__PROBLEM DESCRIPTION__
Find the lines in the listing below that include the word "spin", and report how many there are, with nothing more.

__DATA TO EXAMINE__
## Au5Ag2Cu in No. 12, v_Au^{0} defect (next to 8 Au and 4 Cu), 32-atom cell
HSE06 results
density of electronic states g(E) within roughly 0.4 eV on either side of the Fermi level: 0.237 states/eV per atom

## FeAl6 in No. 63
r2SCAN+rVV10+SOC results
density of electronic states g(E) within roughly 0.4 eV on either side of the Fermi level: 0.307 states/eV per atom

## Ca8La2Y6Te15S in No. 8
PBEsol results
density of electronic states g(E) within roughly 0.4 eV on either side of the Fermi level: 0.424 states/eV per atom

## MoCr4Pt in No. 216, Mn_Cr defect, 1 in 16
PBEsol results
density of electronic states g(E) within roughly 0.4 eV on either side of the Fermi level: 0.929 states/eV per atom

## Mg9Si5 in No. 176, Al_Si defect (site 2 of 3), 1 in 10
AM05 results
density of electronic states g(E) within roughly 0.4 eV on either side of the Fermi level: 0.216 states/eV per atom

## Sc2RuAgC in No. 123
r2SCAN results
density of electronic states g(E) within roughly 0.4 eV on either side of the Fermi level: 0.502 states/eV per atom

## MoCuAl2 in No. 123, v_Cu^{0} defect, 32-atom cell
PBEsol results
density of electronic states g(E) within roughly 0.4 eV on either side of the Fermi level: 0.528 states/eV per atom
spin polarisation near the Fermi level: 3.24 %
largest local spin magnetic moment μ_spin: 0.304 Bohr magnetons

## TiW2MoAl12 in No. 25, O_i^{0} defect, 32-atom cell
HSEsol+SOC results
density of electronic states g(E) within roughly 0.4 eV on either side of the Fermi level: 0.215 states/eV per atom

==

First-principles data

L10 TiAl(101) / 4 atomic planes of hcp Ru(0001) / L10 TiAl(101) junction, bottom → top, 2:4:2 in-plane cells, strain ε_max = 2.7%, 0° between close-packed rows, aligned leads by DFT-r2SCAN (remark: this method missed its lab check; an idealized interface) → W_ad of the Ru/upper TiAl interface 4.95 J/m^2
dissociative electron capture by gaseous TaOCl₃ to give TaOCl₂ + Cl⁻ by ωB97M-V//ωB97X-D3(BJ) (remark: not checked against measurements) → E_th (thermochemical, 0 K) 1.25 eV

...

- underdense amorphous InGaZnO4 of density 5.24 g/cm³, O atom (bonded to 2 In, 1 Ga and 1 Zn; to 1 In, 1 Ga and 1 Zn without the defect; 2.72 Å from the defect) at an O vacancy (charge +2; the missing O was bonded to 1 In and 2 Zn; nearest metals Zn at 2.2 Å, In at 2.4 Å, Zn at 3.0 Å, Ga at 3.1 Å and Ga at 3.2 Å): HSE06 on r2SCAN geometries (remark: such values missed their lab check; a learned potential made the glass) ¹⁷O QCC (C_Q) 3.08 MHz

__ANSWER FOR THIS EXERCISE__
2